## [Exercise goal]
First find the line containing "In 9.329 3.841 9.135" in the data, then set it down exactly along with every line after it, through the last.

(Collected data entries)
○ ○ ○ ○
O 9.035 1.842 8.236
O 11.201 12.983 8.153
Ga 0.307 3.097 8.292
O 7.902 11.932 8.39
O 7.077 9.345 8.651
O 0.663 4.886 8.887
O 4.36 4.975 8.909
O 5.666 2.325 9.005
In 9.329 3.841 9.135
In 13.021 12.729 9.131
In 9.442 12.991 9.31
○ ○ ○ ○
## [Answer box]
In 9.329 3.841 9.135
In 13.021 12.729 9.131
In 9.442 12.991 9.31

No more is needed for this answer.